- [THE TASK]
Take every line from the records below that includes the word "symmetry".

- [DATA TO PROCESS]
DFT results

At the DD-PBE0 on HSE06 geometries level, substitutional Cr in Si (charge 0, spin 1, about Td symmetry, nucleus: Si with 4 Si at 2.35 to 2.36 Å, 3.87 Å from the atom with the most spin, mean of 12 alike) (remark: may be spin-contaminated; the isotropic part lacks core polarization) shows an A_iso(²⁹Si) of -7.91 MHz and a silicon-29 dipolar hyperfine coupling constant (A∥ − A_iso)/2 of 0.08 MHz.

Calculated properties

| formula | symmetry | system | method | remark | defect formation energy [eV] |
|---|---|---|---|---|---|
| triclinic Zr7C2N5 | P-1 | neutral N antisite on the C site (N_C), 28-atom supercell, elemental reference states | DFT-HSE06 | doubtful: it includes the strain energy of another functional's geometry | -1.43 |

- [RESPONSE AREA]
At the DD-PBE0 on HSE06 geometries level, substitutional Cr in Si (charge 0, spin 1, about Td symmetry, nucleus: Si with 4 Si at 2.35 to 2.36 Å, 3.87 Å from the atom with the most spin, mean of 12 alike) (remark: may be spin-contaminated; the isotropic part lacks core polarization) shows an A_iso(²⁹Si) of -7.91 MHz and a silicon-29 dipolar hyperfine coupling constant (A∥ − A_iso)/2 of 0.08 MHz.
| formula | symmetry | system | method | remark | defect formation energy [eV] |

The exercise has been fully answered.